Using the data below, return all lines in which "r²SCAN" appears.

Data records>
▼
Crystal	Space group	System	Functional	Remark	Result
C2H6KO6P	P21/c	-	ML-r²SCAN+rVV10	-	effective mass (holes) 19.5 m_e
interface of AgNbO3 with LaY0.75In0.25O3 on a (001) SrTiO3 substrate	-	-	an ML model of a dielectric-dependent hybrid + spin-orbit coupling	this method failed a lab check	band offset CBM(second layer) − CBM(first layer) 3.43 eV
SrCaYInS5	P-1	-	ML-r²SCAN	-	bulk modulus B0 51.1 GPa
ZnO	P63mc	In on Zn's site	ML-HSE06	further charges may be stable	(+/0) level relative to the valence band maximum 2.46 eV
▲
COMPLETED TASK>
C2H6KO6P	P21/c	-	ML-r²SCAN+rVV10	-	effective mass (holes) 19.5 m_e
SrCaYInS5	P-1	-	ML-r²SCAN	-	bulk modulus B0 51.1 GPa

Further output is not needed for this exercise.